*WORK ORDER*
Which of the lines in the records below hold the string "calcium"? Copy every one of them.

*PROVIDED RECORDS*
Estimates, from a fitted model

Columns: ML-estimated static permittivity; ML-estimated forbidden gap [eV]; ML-estimated Young's modulus [GPa]; ML-estimated average atomic volume [Å³]
orthorhombic Ti0.25Zr0.25Hf0.25Sn0.2375Co0.0125O2 (Pbcn) is 26.6 3.31 208 11.5
Cd3Y4Ge4O17 is 11.0 4.30 147 13.0
Ba1.92Nd0.04Pr0.012Ce0.028MgGe2O7 is 8.8 5.20 96 16.2
V1.84P0.16O3 is 18.8 0.50 207 10.1
Ga3CsP4N10 is 9.6 4.29 203 12.7
LiScGe2O6 is 9.6 5.49 136 11.8
Mo3InRbK2O12 is 7.3 3.83 41.4 17.8
Mg2Ge0.97Si0.03O4 is 7.5 6.23 200 10.5
NbRbB2S6 is 11.4 2.14 32.4 22
Lu2MnFeO6 is 18.9 1.25 196 11.5
Fe1.91P0.0512V0.0027O3 is 21.5 2.23 201 10.2
V6Nd4Ca3O24 is 12.4 3.17 106 14.0
Sb2S2.3Te0.7 is 113 1.17 37.9 26
La1.84Bi0.16O3 is 27.0 4.31 124 17.1
AgKTeH6O6 is 9.0 3.73 30.2 11.5
monoclinic Nb2YNa3O8 (P21) is 12.3 4.56 96 13.9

| Formula | Space group | Functional | Static dielectric constant |
|---|---|---|---|
| BaO6Sr2Te | #10 | ML-r²SCAN+U and HSE06 | 15.3 |
| CaFeO12P3Sn | #148 | ML-r²SCAN+U and HSE06 | 9.7 |
| In2Se3TeZn | #1 | ML-r²SCAN and r²SCAN+rVV10 | 10.6 |
| copper zinc tin oxide (CuZnSnO4) | #74 | ML-r2SCAN | 10.5 |
| AgSSe2TlZr | #1 | ML-r²SCAN, with HSE06's ε∞ | 27.0 |
| vanadium tungsten oxide (V2W2O11) | #2 | ML-r2SCAN | 62.0 |
| C24H30O18P6Tb2 | #2 | ML-r²SCAN and r²SCAN+rVV10 | 4.42 |
| strontium bismuth indium oxide (Sr3BiInO6) | #221 | ML-r2SCAN | 34.2 |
Machine-learning estimates for possibly hypothetical materials

- (11-20) rhombohedral Cu4Co3Zr5Ge8 surface (R3m): ML-r²SCAN E_vac − EF 4.3 eV
- Fm-3m PbTe(100)/P2_1/c ZrO2(110) interface, coincidence cell 2: ML-r²SCAN+rVV10 (remark: this method failed a lab check) separation work 0.6 J/m^2
- Fm-3m LaSb(100)/R-3m RbLuSe2(10-14) interface: ML-r²SCAN+rVV10 (remark: this method failed a lab check) separation work 0.7 J/m^2
- a-TiO1.71N0.19 on top of monolayer WSe2: ML-r²SCAN with hybrid band edges (remark: a learned potential made the glass; this method failed a lab check) CBO (Ti1O1.71N0.19 relative to WSe2) -0.4 eV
# Predictions of a model fitted to DFT for materials that may not exist (not calculations)

ML-r2SCAN with HSE06 band edges predicts that the interface between ScSb and ZnS(001) (remark: this method failed a lab check) has an n-type Schottky barrier height of 0.96 eV. ML-r2SCAN with HSE06 band edges predicts that Ti3Pt on β-Ga2O3(100) (remark: this method failed a lab check) has an n-type Schottky barrier height of 0.08 eV. ML-r2SCAN with HSE06 band edges predicts that the interface between MoAl$_{5}$ and Si(110) (remark: this method failed a lab check) has an n-type Schottky barrier height of 0.50 eV. ML-r2SCAN with HSE06 band edges gives VZn3 on H-terminated diamond(001) (remark: this method failed a lab check) an n-type Schottky barrier height of 4.91 eV. ML-r2SCAN with HSE06 band edges predicts that Mo2B on AlSb(110) (remark: this method failed a lab check) has an n-type Schottky barrier height of 0.79 eV. ML-r2SCAN with HSE06 band edges gives ScH2 on CdSe(10-10) (remark: this method failed a lab check) an n-type Schottky barrier height of -0.26 eV. ML-r2SCAN with HSE06 band edges gives the interface between Hf$_{2}$Ni and α-Ga$_{2}$O$_{3}$(0001) (remark: this method failed a lab check) an n-type Schottky barrier height of -0.10 eV. ML-r2SCAN with HSE06 band edges predicts that the interface between Y$_{5}$Ge$_{3}$ and O-terminated diamond(001) (remark: this method failed a lab check) has an n-type Schottky barrier height of 3.79 eV. ML-r2SCAN with HSE06 band edges gives the interface between NiP and GaN(000$\bar{1}$) (remark: this method failed a lab check) an n-type Schottky barrier height of 0.32 eV. ML-r2SCAN with HSE06 band edges predicts that the interface between HfIr$_{3}$ and 4H-SiC(000$\bar{1}$) (remark: this method failed a lab check) has an n-type Schottky barrier height of 1.24 eV. ML-r2SCAN with HSE06 band edges predicts that the interface between ZrVSi and 6H-SiC(000$\bar{1}$) (remark: this method failed a lab check) has an n-type Schottky barrier height of 1.79 eV. ML-r2SCAN with HSE06 band edges gives the interface between WNi$_{4}$ and 6H-SiC(0001) (remark: this method failed a lab check) an n-type Schottky barrier height of 1.29 eV. ML-r2SCAN with HSE06 band edges predicts that the interface between Hf$_{2}$Au and CdTe(001) (remark: this method failed a lab check) has an n-type Schottky barrier height of 0.32 eV. ML-r2SCAN with HSE06 band edges gives the interface between Sc$_{3}$In and Si(001) (remark: this method failed a lab check) an n-type Schottky barrier height of 0.11 eV. ML-r2SCAN with HSE06 band edges predicts that the interface between Ru$_{2}$B$_{3}$ and Si(111) (remark: this method failed a lab check) has an n-type Schottky barrier height of 0.56 eV. ML-r2SCAN with HSE06 band edges predicts that Zr2Ga on GaN(0001) (remark: this method failed a lab check) has an n-type Schottky barrier height of 0.58 eV.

Estimates, from a fitted model

Columns: ML-estimated forbidden gap [eV]; ML-estimated Debye temperature [K]
MnAg2SnSe4 | 1.3 170
Nd0.3La0.7V2BiO8 | 2.7 330
SmAgSiS4 | 2.9 260
Na2SmSe4 | 1.7 210
S0.85O0.15 | 2.7 190
K2NaYBr6 | 5.2 160
LiInTe1.92Se0.08 | 1.8 180
AsHgKSe3 | 1.9 140
potassium tetraiodopalladate (K2PdI4) | 1.3 120
Cs2Sn0.96In0.04I5.95 | 1.2 98
In4P2SeO12 | 4.1 360
CuI0.97Cl0.03 | 3.0 170
Fe2Ge0.1Si0.9O4 | 3.2 510
TaInPd | 0.53 270
SmSc0.85B0.15O3 | 5.5 510
Zn2Si5N8 | 4.7 810
NaAl(CO3)2 | 6.7 620
K3Bi3As4Se3S9 | 1.4 180
KEu0.99Ba0.01PSe4 (P21/m, no. 11) | 1.9 160
BaSb2Bi2Rh4O15 | 1.3 400
Pr4Ba3Ge3Cu8O20 | 2.1 360
MnSe0.59S0.41 | 2.8 230
LaV6Ag9O21 | 2.3 260
BiTe0.4Se0.6Br | 0.9 140
Y4Ti(SO)4 | 1.0 380
Ca0.85Ag0.15F2 | 4.6 450
CdAgBO3 | 2.8 290
MnIn2SnSe5 | 1.2 190
In4Te2.4S0.6 | 0.51 170
SmCl0.9H0.1O | 4.9 310
Rb2Au(IO3)5 | 2.6 200
Y(InS2)3 | 1.3 280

Estimates, from a fitted model

For each compound: ML-estimated band gap [eV]; ML-estimated thermal conductivity [W/(m K)]
Sr2CaAg2(TeO)2 is 1.91, 1.25
RbCaTaGeTe6 is 0.76, 0.50
Te3SnCd is 0.80, 0.64
In0.85Ga0.15As is 0.50, 7.9
Sr2MoRuO6 is 0.31, 5.1
Gd2Sb2SO5 is 2.23, 2.01
Er(GaS2)3 is 2.82, 1.29
Sm3Al2InSb3P3 is 0.78, 1.92
Cd3Ag2S8Sn2 is 1.90, 0.96
Hg3(OI)2 is 2.21, 0.63
La3Ta0.99Sc0.01O7 is 4.29, 1.28
LiTa3Al6Te2O21 is 4.60, 1.99
Li0.02Na0.98H4ClO2 is 6.65, 1.79
Li3GaAs2 is 1.48, 4.82
Tl4GeSb2Te (I-42m) is 0.11, 0.64
EuWSeO7 is 3.06, 2.42
LiTlSe2 is 1.41, 1.42
Ba2Ga2Se5 is 2.42, 0.75
SnAlNO4 is 3.43, 3.85
KLu0.5Rh0.5S2 is 1.84, 2.01
Bi3AlTeO9 is 3.01, 1.44
Cs2LiVCl5.8O0.2 is 2.54, 0.67
CrFe0.81Zn0.19O3 is 1.64, 7.2
CeSeF is 2.07, 2.47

Estimates, from a fitted model

# ML-estimated formation enthalpy [eV/atom]
Nb5B3 = -0.65
Cd0.99Ga0.01O = -1.34
germanium monoxide = -1.41
ReAgSe4 = -0.25
Ta3N = -0.74
Fe2CdS4 = -0.60
Zr0.82Sc0.18O1.9259 = -3.79
VAlO = -1.71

Al₄CuB₂O₁₀ [P2₁/c], at 300 K
functional: ML-r²SCAN+U
lattice thermal conductivity at a grain size of 100 nm: 6.1 W m-1 K-1

Sc₃Y₄S₈ [C2/m]
functional: ML-r2SCAN
mean sound velocity v_m: 4.17 km/s

nickel diantimonide [Pa-3], neutral antimony vacancy (VSb), Sb-rich
functional: ML-r2SCAN
unrelaxed defect formation energy: 2.17 eV

Cu₄Lu₃P₄ [C2/m]
functional: ML-r2SCAN
absorption cross section per unit volume of a small sphere in water from 700 to 1350 nm: 5.17 μm²/μm³

Zn₂La₃Si₃ [Cmcm]
functional: ML-r2SCAN
imaginary part of the interband dielectric function at 1.25 eV: 20.0

NiSrB₂O₅ [P2₁/c]
functional: ML-r2SCAN
refractive index (RI): 1.79

Hf₂Zn₃O₇ [P-42₁m]
functional: ML-r2SCAN
cohesive energy of the solid: 5.76 eV/atom

La₃H₁₀CdCl₂O₂S [Pna2₁]
functional: ML-r²SCAN+rVV10
band-gap shift per unit pressure: 1 meV/GPa

InHf₂N [R-3m]
functional: ML-r2SCAN
ħω_p (max): 4.61 eV

Th2CdP2O2 [P-4m2]
functional: ML-PBEsol+U
maximum polar-mode LO frequency ω_LO: 554 1/cm

lithium dihydrogen arsenate [Pna2₁]
functional: ML-r2SCAN
lattice contribution to the static dielectric constant: 2.59

NiLi₂B₂ [P4/mbm]
functional: ML-r2SCAN
spin polarization ratio at the Fermi energy (absolute value): 1.2 %

GaSc₂SbO₆ [C2/m]
functional: ML-r²SCAN+U
m*_DOS,h: 4.2 m₀

Sr3CaMg4Cu8 [Pnma]
functional: ML-r2SCAN
absorption cross section per unit volume of a small sphere in water from 700 to 1350 nm: 3.61 μm²/μm³

Fm-3m NbN(100) on Pm-3m Fe4N(111)
functional: ML-r²SCAN+rVV10
contact potential difference (CPD): -1.82 eV

BaIr₂ [Pmma]
functional: ML-r2SCAN
reflectance at 633 nm: 50.3 %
Within ML-r²SCAN, paired Mg-on-Ga and Ga-on-Mg antisites in Sr2Mg12Ga7 in P-6, no. 174 (charge: 0) is found to have an energy to exchange two nearby atoms of 0.7 eV.
a β-Al1.25In0.25Ga0.5O3/β-Al0.75Ga1.25O3 heterostructure on a (001) β-Ga2O3 substrate was studied in an ML model of a dielectric-dependent hybrid + spin-orbit coupling (remark: this method failed a lab check), where its electron barrier from the first layer into the second equals 0.0 eV.
Pb (111)/ML WSi2N4 was studied in ML-r²SCAN+rVV10, where its unrelaxed work of separation equals 0.3 J/m².
Within ML-r²SCAN with HSE06 band edges, a F_O center in beta-ZnC2O4 (under the most favorable growth conditions for the defect) (remark: further charges may be stable) is found to have a formation energy with Fermi level in mid gap of 1.7 eV.
Within ML-HSE06, Ruddlesden-Popper K3Ni2F7 is found to have an electronic permittivity of 2.2.
Within ML-HSE06 + spin-orbit coupling, a Si/GaAs0.375P0.625 heterostructure on a (001) AlAs0.5625P0.4375 substrate (remark: this method failed a lab check) is found to have a hole barrier from the first layer into the second of 0.1 eV.
CuInO(AsO4) in C2/c, no. 15 was studied in ML-r²SCAN+rVV10, where its hole mass equals 8 m_e.
Ca2Ga7Al (112) in P-4m2, no. 115 was studied in ML-r²SCAN, where its surface energy equals 0.7 J/m².
Within ML-r²SCAN+rVV10, Si56As27Se17 glass (remark: a learned potential made the glass) is found to have a formation energy of 0.0 eV/atom.
Within ML-r²SCAN, Fe4Al3Si in Im-3m, no. 229 (remark: without LO-TO splitting) is found to have a top optical phonon of 415 cm⁻¹.
a ZnS/Zn0.1875Cd0.8125Se heterostructure on a (110) In0.962Ga0.038P substrate was studied in ML-HSE06 + spin-orbit coupling (remark: this method failed a lab check), where its hole barrier from the first layer into the second equals -0.3 eV.
Within ML-r²SCAN, Pt3Sc5As (102) in I-4m2, no. 119 is found to have a surface energy of 1.3 J/m².
TiTa2Cr2C3 in R-3m, no. 166 was studied in ML-r²SCAN, where its estimated band gap equals 0.0 eV.
Within ML-r²SCAN, 88.9HfO2-7.2B2O3-3.9Sc2O3 glass (mol%) (remark: a learned potential made the glass) is found to have a static dielectric constant of 17.
Within ML-r²SCAN, LaMg2PN4 in I-42m (at 300 K) is found to have an isotopically pure lattice thermal conductivity of 11 W/(m K).
Within an ML model of a dielectric-dependent hybrid + spin-orbit coupling, a PbSn0.5Ti0.5O3/K0.5Na0.5NbO3 heterostructure on a (001) KNbO3 substrate (remark: this method failed a lab check) is found to have a hole barrier from the first layer into the second of 0.7 eV.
Task: estimate the ML-hybrid DFT (HSE06) result for a Ge vacancy in rhombohedral Ge$_4$Te$_3$S in R3m (remark: further charges may be stable).
Answer: (0/-1) acceptor level above the valence band 0.00 eV

Q: What does ML-r2SCAN with HSE06 band edges give for a substitutional P impurity at the S site in tetragonal SrS$_3$ in P-42$_1$m (remark: further charges may be stable)?
A: The (0/-1) acceptor level above the valence band is 1.12 eV.

Q: What does ML-r2SCAN with HSE06 band edges give for a substitutional N impurity at the O site in triclinic Pr$_8$Te$_3$Pb$_6$O$_{22}$ in P1 (remark: further charges may be stable; 4f levels left out)?
A: The (0/-1) acceptor level above the valence band is 0.55 eV.

Q: What does ML-r2SCAN with HSE06 band edges give for a substitutional Sc impurity at the Mg site in monoclinic Mg$_2$Si$_2$AsP$_3$ in C2 (remark: further charges may be stable)?
A: The (0/-1) acceptor level above the valence band is 2.09 eV.

Task: estimate the ML-hybrid DFT (HSE06) result for a Te-on-Mg antisite in orthorhombic ZnMgTe$_2$ in Pna2$_1$ (remark: further charges may be stable).
Answer: (0/-1) acceptor level above the valence band 1.70 eV

Task: estimate the ML-r2SCAN with HSE06 band edges result for a Cu vacancy in monoclinic ThZnCu$_{23}$As$_7$S$_{32}$ in Cm (remark: further charges may be stable).
Answer: (0/-1) acceptor level above the valence band 0.04 eV

Q: What does ML-DFT (r2SCAN) give for N on S's site in MoS2 in P63/mmc (remark: further charges may be stable)?
A: The (0/-1) acceptor level above the valence band is 0.17 eV.

Task: estimate the ML-hybrid DFT (HSE06) result for a S vacancy in orthorhombic CoPS in Pbcn (remark: further charges may be stable).
Answer: (0/-1) acceptor level above the valence band 1.26 eV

O5Sc2Sr2 (C2/m, monoclinic) was studied in ML-r2SCAN, where its highest polar longitudinal frequency equals 730 cm-1.
Within ML-r2SCAN, Ba3Sr3Al2In2N8 (Pnna) is found to have a highest polar longitudinal frequency of 707 cm-1.
Within ML-r2SCAN+rVV10 and HSE06, Rb2CaO2Cl4 (C2/m) is found to have a highest polar longitudinal frequency of 1139 cm-1.
NaAlF4 (P212121) was studied in ML-r2SCAN+rVV10 and r2SCAN, where its highest polar longitudinal frequency equals 773 cm-1.
Within ML-r2SCAN, AgSrP3 (C2/m) is found to have a highest polar longitudinal frequency of 449 cm-1.
CaF6LiNi (P-31c, trigonal) was studied in ML-r2SCAN+U and PBEsol+U, where its highest polar longitudinal frequency equals 584 cm-1.
Within ML-r2SCAN and HSE06, SrWTeO6 (P-31c) is found to have a highest polar longitudinal frequency of 757 cm-1.
Within ML-r2SCAN, BiO5VZn (Pm, monoclinic) is found to have a highest polar longitudinal frequency of 956 cm-1.
BaSrZn2F8 (I-4) was studied in ML-r2SCAN, where its highest polar longitudinal frequency equals 503 cm-1.
Cl49Fe2FrK14Pu7 (P-3m1, trigonal) was studied in ML-r2SCAN+rVV10 and HSE06, where its highest polar longitudinal frequency equals 321 cm-1.
Ba5O15P4 (P-3m1, trigonal) was studied in ML-r2SCAN, where its highest polar longitudinal frequency equals 1199 cm-1.
Within ML-r2SCAN and r2SCAN+rVV10, GdNaSe2 (R-3m, rhombohedral) is found to have a highest polar longitudinal frequency of 220 cm-1.
Within ML-r2SCAN and r2SCAN+rVV10, Sc2Te3 (P21/m, monoclinic) is found to have a highest polar longitudinal frequency of 277 cm-1.
Within ML-r2SCAN+rVV10 and r2SCAN, C4H8Re2GeO2 (C2/c, monoclinic) is found to have a highest polar longitudinal frequency of 3075 cm-1.
Ba2N7I (P21/m) was studied in ML-r2SCAN+rVV10 and r2SCAN, where its highest polar longitudinal frequency equals 2142 cm-1.
Within ML-r2SCAN, Ca3O14P2Pb3Te (P321, trigonal) is found to have a highest polar longitudinal frequency of 1110 cm-1.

Output of a DFT surrogate for possibly hypothetical materials (not simulated directly).

Calculations on OsAlSrO6(0001) surface [P312] (from the bulk band edges) with ML-HSE06 yield an ionisation energy of 4.1 eV. With ML-r²SCAN+U, we obtain for CaFe2P4O14(010) surface [P-1] (from the bulk band edges) an ionisation energy of 8.3 eV. Calculations on CuZr2O10V2(10-2) surface [P21/c] (from the bulk band edges) with ML-HSE06 yield an ionisation energy of 8.4 eV. Calculations on the (100) surface of FeIn2GaO6 [Pmma] (from the bulk band edges) with ML-HSE06 yield an ionisation energy of 7.4 eV. Calculations on the (010) surface of Mg2ZnS3 [Fdd2] (from the bulk band edges) with ML-HSE06 yield an ionisation energy of 7.1 eV. Calculations on TiHoLaO5(201) surface [C2/c] (from the bulk band edges) with ML-HSE06 (remark: 4f levels left out) yield an ionisation energy of 7.0 eV. With ML-HSE06, we obtain for Y2O9S2(100) surface [C2/m] (from the bulk band edges) an ionisation energy of 8.8 eV. Calculations on Zr2MnCl6(0001) surface [P-3m1] (from the bulk band edges) with ML-HSE06 yield an ionisation energy of 4.6 eV.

{"compound": "TbTmMnAsO6", "space_group": "P4mm", "method": "ML-r²SCAN+U and HSE06", "reflectance below the gap": 0.12}
{"compound": "CsTl3Br6 (cesium thallium bromide)", "space_group": "P21/c", "method": "ML-HSE06 hybrid DFT", "reflectance below the gap": 0.11}
{"compound": "Sr3Ca3Fe2Sb2O14", "space_group": "I4mm", "method": "ML-HSE06 hybrid DFT", "reflectance below the gap": 0.11}
{"compound": "Cd2Zn7O9 (cadmium zinc oxide)", "space_group": "Fdd2", "method": "ML-r²SCAN and HSE06", "reflectance below the gap": 0.12}
{"compound": "YAG", "space_group": "Ia-3d", "method": "ML-HSE06 hybrid DFT", "reflectance below the gap": 0.08}
{"compound": "CdNiPt2O6", "space_group": "Cmmm", "method": "ML-r²SCAN+U", "reflectance below the gap": 0.23}
{"compound": "BaCa2MnS4 (barium calcium manganese sulfide)", "space_group": "Cmcm", "method": "ML-HSE06 hybrid DFT", "reflectance below the gap": 0.14}
{"compound": "SnSO5", "space_group": "Pnna", "method": "ML-HSE06 hybrid DFT", "reflectance below the gap": 0.063}
{"compound": "CaLa2BiO6 (calcium lanthanum bismuth oxide)", "space_group": "R3", "method": "ML-HSE06 hybrid DFT", "reflectance below the gap": 0.13}
{"compound": "Ag2SrGeS4", "space_group": "I-42m", "method": "ML-HSE06 hybrid DFT", "reflectance below the gap": 0.17}
{"compound": "In2(CO3)3", "space_group": "P21/m", "method": "ML-r2SCAN meta-GGA", "reflectance below the gap": 0.066}
{"compound": "Sr3MgHfO6 (strontium magnesium hafnium oxide)", "space_group": "R-3c", "method": "ML-HSE06 hybrid DFT", "reflectance below the gap": 0.09}
{"compound": "spinel cadmium orthogermanate", "method": "ML-r2SCAN meta-GGA", "reflectance below the gap": 0.12}
{"compound": "KNiH3 (potassium nickel hydride)", "space_group": "Pm-3m", "method": "ML-HSE06 hybrid DFT", "reflectance below the gap": 0.16}
{"compound": "MnPd2O6", "space_group": "P-31m", "method": "ML-r²SCAN and r²SCAN+rVV10", "reflectance below the gap": 0.25}
{"compound": "monazite-type samarium phosphate", "method": "ML-HSE06 hybrid DFT", "reflectance below the gap": 0.08}
{"compound": "BaCo2GeO6", "space_group": "Pbcm", "method": "ML-r²SCAN+U and HSE06", "reflectance below the gap": 0.12}
{"compound": "YCd2AsSe2", "space_group": "R3m", "method": "ML-HSE06 hybrid DFT", "reflectance below the gap": 0.22}
{"compound": "CSeO5", "space_group": "F-43m", "method": "ML-HSE06 hybrid DFT", "reflectance below the gap": 0.055}
{"compound": "Sr2ThAl2Si9O25", "space_group": "P-1", "method": "ML-HSE06 hybrid DFT", "reflectance below the gap": 0.052}
{"compound": "Ge3O4", "space_group": "Pbcm", "method": "ML-HSE06 hybrid DFT", "reflectance below the gap": 0.14}
{"compound": "Be2YFeO6", "space_group": "Fm-3m", "method": "ML-r²SCAN+U and HSE06", "reflectance below the gap": 0.18}
{"compound": "Rb2WF6 (rubidium tungsten fluoride)", "space_group": "P-3m1", "method": "ML-r²SCAN+U and HSE06", "reflectance below the gap": 0.037}
{"compound": "Mn10Ga2Mo2O19 (manganese gallium molybdenum oxide)", "space_group": "P21", "method": "ML-r²SCAN+U and HSE06", "reflectance below the gap": 0.13}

Properties predicted by machine learning for possibly hypothetical materials

Crystal & Theory & Interface energy [J/m²] \\
\hline
divanadium hydride on top of diamond(001) & ML-r2SCAN & 3.05 \\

*TASK RESPONSE*
{"compound": "BaCa2MnS4 (barium calcium manganese sulfide)", "space_group": "Cmcm", "method": "ML-HSE06 hybrid DFT", "reflectance below the gap": 0.14}
{"compound": "CaLa2BiO6 (calcium lanthanum bismuth oxide)", "space_group": "R3", "method": "ML-HSE06 hybrid DFT", "reflectance below the gap": 0.13}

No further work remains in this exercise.